About this exercise
Could you transcribe the whole listing, keeping every line exactly the same?

========

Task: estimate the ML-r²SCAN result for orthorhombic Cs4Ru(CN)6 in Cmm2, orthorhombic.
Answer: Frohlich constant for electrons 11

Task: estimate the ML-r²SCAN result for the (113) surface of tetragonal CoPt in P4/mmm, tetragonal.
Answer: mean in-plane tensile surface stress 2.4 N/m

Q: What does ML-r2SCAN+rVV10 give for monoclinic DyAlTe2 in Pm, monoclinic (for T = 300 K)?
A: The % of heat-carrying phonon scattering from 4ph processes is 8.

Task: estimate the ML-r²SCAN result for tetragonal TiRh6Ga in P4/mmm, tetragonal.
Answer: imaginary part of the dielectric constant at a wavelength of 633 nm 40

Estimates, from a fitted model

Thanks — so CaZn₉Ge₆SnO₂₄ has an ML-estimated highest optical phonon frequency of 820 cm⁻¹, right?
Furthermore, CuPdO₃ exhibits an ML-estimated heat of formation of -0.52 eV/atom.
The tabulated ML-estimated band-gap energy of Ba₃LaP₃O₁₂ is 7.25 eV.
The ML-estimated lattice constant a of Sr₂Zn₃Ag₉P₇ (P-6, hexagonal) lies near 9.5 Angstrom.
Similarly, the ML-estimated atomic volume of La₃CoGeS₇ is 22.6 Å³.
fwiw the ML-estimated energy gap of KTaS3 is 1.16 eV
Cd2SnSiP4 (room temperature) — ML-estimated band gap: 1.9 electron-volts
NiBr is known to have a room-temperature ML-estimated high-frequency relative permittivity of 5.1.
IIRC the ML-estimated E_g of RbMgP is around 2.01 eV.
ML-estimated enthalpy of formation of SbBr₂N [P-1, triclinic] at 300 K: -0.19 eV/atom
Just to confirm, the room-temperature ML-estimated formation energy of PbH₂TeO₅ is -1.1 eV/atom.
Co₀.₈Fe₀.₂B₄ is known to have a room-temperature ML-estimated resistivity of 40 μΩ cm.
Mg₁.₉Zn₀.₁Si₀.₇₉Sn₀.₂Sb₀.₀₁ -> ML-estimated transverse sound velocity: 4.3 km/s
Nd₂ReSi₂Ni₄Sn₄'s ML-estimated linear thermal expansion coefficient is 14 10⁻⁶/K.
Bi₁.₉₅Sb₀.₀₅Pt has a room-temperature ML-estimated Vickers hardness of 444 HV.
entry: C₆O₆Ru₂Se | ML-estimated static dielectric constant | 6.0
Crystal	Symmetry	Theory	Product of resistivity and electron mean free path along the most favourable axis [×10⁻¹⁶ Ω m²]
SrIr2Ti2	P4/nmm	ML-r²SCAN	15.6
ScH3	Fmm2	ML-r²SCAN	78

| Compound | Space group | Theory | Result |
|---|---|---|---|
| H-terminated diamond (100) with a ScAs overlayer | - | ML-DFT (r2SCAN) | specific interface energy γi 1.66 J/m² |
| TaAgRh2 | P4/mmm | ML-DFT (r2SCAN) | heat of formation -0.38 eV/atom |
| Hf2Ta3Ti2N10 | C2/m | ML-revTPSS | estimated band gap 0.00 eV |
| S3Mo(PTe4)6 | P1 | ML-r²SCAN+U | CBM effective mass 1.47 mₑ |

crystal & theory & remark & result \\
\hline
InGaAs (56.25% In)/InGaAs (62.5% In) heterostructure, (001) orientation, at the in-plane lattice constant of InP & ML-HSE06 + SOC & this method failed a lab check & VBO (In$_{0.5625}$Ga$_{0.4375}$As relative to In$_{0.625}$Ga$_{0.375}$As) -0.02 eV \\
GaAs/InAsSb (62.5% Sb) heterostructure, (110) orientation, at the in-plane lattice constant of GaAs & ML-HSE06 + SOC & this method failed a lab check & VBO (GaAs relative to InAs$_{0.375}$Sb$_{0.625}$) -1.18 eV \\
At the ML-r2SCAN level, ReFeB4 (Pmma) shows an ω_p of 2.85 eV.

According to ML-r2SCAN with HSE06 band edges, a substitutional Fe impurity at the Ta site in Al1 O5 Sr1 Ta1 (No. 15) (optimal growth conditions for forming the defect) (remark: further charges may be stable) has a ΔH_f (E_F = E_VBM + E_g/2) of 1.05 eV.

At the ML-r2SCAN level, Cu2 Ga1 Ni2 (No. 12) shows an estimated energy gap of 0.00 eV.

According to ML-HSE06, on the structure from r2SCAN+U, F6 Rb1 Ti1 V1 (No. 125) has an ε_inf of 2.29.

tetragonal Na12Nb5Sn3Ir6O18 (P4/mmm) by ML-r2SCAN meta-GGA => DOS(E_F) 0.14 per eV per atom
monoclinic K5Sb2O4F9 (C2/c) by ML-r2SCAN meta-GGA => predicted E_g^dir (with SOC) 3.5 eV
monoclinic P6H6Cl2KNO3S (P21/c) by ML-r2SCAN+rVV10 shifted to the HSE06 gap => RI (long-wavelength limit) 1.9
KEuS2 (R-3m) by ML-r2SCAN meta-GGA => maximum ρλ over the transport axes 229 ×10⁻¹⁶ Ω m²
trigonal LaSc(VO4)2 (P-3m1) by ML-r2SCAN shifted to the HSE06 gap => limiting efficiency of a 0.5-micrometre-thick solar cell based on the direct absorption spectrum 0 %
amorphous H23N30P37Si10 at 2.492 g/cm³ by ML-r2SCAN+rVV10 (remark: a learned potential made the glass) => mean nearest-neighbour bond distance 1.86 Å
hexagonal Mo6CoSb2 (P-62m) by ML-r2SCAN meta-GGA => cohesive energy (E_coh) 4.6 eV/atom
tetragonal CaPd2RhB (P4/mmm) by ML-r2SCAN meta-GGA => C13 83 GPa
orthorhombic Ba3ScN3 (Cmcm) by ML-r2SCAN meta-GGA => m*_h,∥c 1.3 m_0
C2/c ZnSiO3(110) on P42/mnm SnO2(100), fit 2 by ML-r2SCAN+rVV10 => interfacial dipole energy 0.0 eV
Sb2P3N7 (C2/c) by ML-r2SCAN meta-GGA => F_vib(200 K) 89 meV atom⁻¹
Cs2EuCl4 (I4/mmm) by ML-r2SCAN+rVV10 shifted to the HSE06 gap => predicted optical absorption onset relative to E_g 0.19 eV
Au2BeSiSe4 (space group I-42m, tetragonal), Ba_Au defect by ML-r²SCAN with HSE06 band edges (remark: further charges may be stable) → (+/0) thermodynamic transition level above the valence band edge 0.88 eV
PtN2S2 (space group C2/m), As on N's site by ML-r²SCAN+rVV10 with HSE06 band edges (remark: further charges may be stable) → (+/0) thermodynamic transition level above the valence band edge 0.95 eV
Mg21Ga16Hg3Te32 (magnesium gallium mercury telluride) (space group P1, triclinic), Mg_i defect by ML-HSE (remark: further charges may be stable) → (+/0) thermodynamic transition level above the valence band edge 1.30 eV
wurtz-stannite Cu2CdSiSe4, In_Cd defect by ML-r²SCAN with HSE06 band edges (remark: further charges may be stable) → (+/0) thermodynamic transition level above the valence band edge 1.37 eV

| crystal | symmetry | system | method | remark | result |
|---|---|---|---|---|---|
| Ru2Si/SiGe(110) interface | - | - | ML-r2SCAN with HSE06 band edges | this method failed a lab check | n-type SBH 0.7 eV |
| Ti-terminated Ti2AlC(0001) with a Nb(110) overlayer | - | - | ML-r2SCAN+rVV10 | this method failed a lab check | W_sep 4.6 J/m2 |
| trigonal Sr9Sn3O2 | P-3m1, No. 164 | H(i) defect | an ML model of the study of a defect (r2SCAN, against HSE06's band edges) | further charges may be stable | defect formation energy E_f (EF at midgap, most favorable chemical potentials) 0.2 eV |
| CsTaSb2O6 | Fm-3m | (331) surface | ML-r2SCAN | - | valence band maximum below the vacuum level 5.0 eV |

========

Written solution
Task: estimate the ML-r²SCAN result for orthorhombic Cs4Ru(CN)6 in Cmm2, orthorhombic.
Answer: Frohlich constant for electrons 11

Task: estimate the ML-r²SCAN result for the (113) surface of tetragonal CoPt in P4/mmm, tetragonal.
Answer: mean in-plane tensile surface stress 2.4 N/m

Q: What does ML-r2SCAN+rVV10 give for monoclinic DyAlTe2 in Pm, monoclinic (for T = 300 K)?
A: The % of heat-carrying phonon scattering from 4ph processes is 8.

Task: estimate the ML-r²SCAN result for tetragonal TiRh6Ga in P4/mmm, tetragonal.
Answer: imaginary part of the dielectric constant at a wavelength of 633 nm 40

Estimates, from a fitted model

Thanks — so CaZn₉Ge₆SnO₂₄ has an ML-estimated highest optical phonon frequency of 820 cm⁻¹, right?
Furthermore, CuPdO₃ exhibits an ML-estimated heat of formation of -0.52 eV/atom.
The tabulated ML-estimated band-gap energy of Ba₃LaP₃O₁₂ is 7.25 eV.
The ML-estimated lattice constant a of Sr₂Zn₃Ag₉P₇ (P-6, hexagonal) lies near 9.5 Angstrom.
Similarly, the ML-estimated atomic volume of La₃CoGeS₇ is 22.6 Å³.
fwiw the ML-estimated energy gap of KTaS3 is 1.16 eV
Cd2SnSiP4 (room temperature) — ML-estimated band gap: 1.9 electron-volts
NiBr is known to have a room-temperature ML-estimated high-frequency relative permittivity of 5.1.
IIRC the ML-estimated E_g of RbMgP is around 2.01 eV.
ML-estimated enthalpy of formation of SbBr₂N [P-1, triclinic] at 300 K: -0.19 eV/atom
Just to confirm, the room-temperature ML-estimated formation energy of PbH₂TeO₅ is -1.1 eV/atom.
Co₀.₈Fe₀.₂B₄ is known to have a room-temperature ML-estimated resistivity of 40 μΩ cm.
Mg₁.₉Zn₀.₁Si₀.₇₉Sn₀.₂Sb₀.₀₁ -> ML-estimated transverse sound velocity: 4.3 km/s
Nd₂ReSi₂Ni₄Sn₄'s ML-estimated linear thermal expansion coefficient is 14 10⁻⁶/K.
Bi₁.₉₅Sb₀.₀₅Pt has a room-temperature ML-estimated Vickers hardness of 444 HV.
entry: C₆O₆Ru₂Se | ML-estimated static dielectric constant | 6.0
Crystal	Symmetry	Theory	Product of resistivity and electron mean free path along the most favourable axis [×10⁻¹⁶ Ω m²]
SrIr2Ti2	P4/nmm	ML-r²SCAN	15.6
ScH3	Fmm2	ML-r²SCAN	78

| Compound | Space group | Theory | Result |
|---|---|---|---|
| H-terminated diamond (100) with a ScAs overlayer | - | ML-DFT (r2SCAN) | specific interface energy γi 1.66 J/m² |
| TaAgRh2 | P4/mmm | ML-DFT (r2SCAN) | heat of formation -0.38 eV/atom |
| Hf2Ta3Ti2N10 | C2/m | ML-revTPSS | estimated band gap 0.00 eV |
| S3Mo(PTe4)6 | P1 | ML-r²SCAN+U | CBM effective mass 1.47 mₑ |

crystal & theory & remark & result \\
\hline
InGaAs (56.25% In)/InGaAs (62.5% In) heterostructure, (001) orientation, at the in-plane lattice constant of InP & ML-HSE06 + SOC & this method failed a lab check & VBO (In$_{0.5625}$Ga$_{0.4375}$As relative to In$_{0.625}$Ga$_{0.375}$As) -0.02 eV \\
GaAs/InAsSb (62.5% Sb) heterostructure, (110) orientation, at the in-plane lattice constant of GaAs & ML-HSE06 + SOC & this method failed a lab check & VBO (GaAs relative to InAs$_{0.375}$Sb$_{0.625}$) -1.18 eV \\
At the ML-r2SCAN level, ReFeB4 (Pmma) shows an ω_p of 2.85 eV.

According to ML-r2SCAN with HSE06 band edges, a substitutional Fe impurity at the Ta site in Al1 O5 Sr1 Ta1 (No. 15) (optimal growth conditions for forming the defect) (remark: further charges may be stable) has a ΔH_f (E_F = E_VBM + E_g/2) of 1.05 eV.

At the ML-r2SCAN level, Cu2 Ga1 Ni2 (No. 12) shows an estimated energy gap of 0.00 eV.

According to ML-HSE06, on the structure from r2SCAN+U, F6 Rb1 Ti1 V1 (No. 125) has an ε_inf of 2.29.

tetragonal Na12Nb5Sn3Ir6O18 (P4/mmm) by ML-r2SCAN meta-GGA => DOS(E_F) 0.14 per eV per atom
monoclinic K5Sb2O4F9 (C2/c) by ML-r2SCAN meta-GGA => predicted E_g^dir (with SOC) 3.5 eV
monoclinic P6H6Cl2KNO3S (P21/c) by ML-r2SCAN+rVV10 shifted to the HSE06 gap => RI (long-wavelength limit) 1.9
KEuS2 (R-3m) by ML-r2SCAN meta-GGA => maximum ρλ over the transport axes 229 ×10⁻¹⁶ Ω m²
trigonal LaSc(VO4)2 (P-3m1) by ML-r2SCAN shifted to the HSE06 gap => limiting efficiency of a 0.5-micrometre-thick solar cell based on the direct absorption spectrum 0 %
amorphous H23N30P37Si10 at 2.492 g/cm³ by ML-r2SCAN+rVV10 (remark: a learned potential made the glass) => mean nearest-neighbour bond distance 1.86 Å
hexagonal Mo6CoSb2 (P-62m) by ML-r2SCAN meta-GGA => cohesive energy (E_coh) 4.6 eV/atom
tetragonal CaPd2RhB (P4/mmm) by ML-r2SCAN meta-GGA => C13 83 GPa
orthorhombic Ba3ScN3 (Cmcm) by ML-r2SCAN meta-GGA => m*_h,∥c 1.3 m_0
C2/c ZnSiO3(110) on P42/mnm SnO2(100), fit 2 by ML-r2SCAN+rVV10 => interfacial dipole energy 0.0 eV
Sb2P3N7 (C2/c) by ML-r2SCAN meta-GGA => F_vib(200 K) 89 meV atom⁻¹
Cs2EuCl4 (I4/mmm) by ML-r2SCAN+rVV10 shifted to the HSE06 gap => predicted optical absorption onset relative to E_g 0.19 eV
Au2BeSiSe4 (space group I-42m, tetragonal), Ba_Au defect by ML-r²SCAN with HSE06 band edges (remark: further charges may be stable) → (+/0) thermodynamic transition level above the valence band edge 0.88 eV
PtN2S2 (space group C2/m), As on N's site by ML-r²SCAN+rVV10 with HSE06 band edges (remark: further charges may be stable) → (+/0) thermodynamic transition level above the valence band edge 0.95 eV
Mg21Ga16Hg3Te32 (magnesium gallium mercury telluride) (space group P1, triclinic), Mg_i defect by ML-HSE (remark: further charges may be stable) → (+/0) thermodynamic transition level above the valence band edge 1.30 eV
wurtz-stannite Cu2CdSiSe4, In_Cd defect by ML-r²SCAN with HSE06 band edges (remark: further charges may be stable) → (+/0) thermodynamic transition level above the valence band edge 1.37 eV

| crystal | symmetry | system | method | remark | result |
|---|---|---|---|---|---|
| Ru2Si/SiGe(110) interface | - | - | ML-r2SCAN with HSE06 band edges | this method failed a lab check | n-type SBH 0.7 eV |
| Ti-terminated Ti2AlC(0001) with a Nb(110) overlayer | - | - | ML-r2SCAN+rVV10 | this method failed a lab check | W_sep 4.6 J/m2 |
| trigonal Sr9Sn3O2 | P-3m1, No. 164 | H(i) defect | an ML model of the study of a defect (r2SCAN, against HSE06's band edges) | further charges may be stable | defect formation energy E_f (EF at midgap, most favorable chemical potentials) 0.2 eV |
| CsTaSb2O6 | Fm-3m | (331) surface | ML-r2SCAN | - | valence band maximum below the vacuum level 5.0 eV |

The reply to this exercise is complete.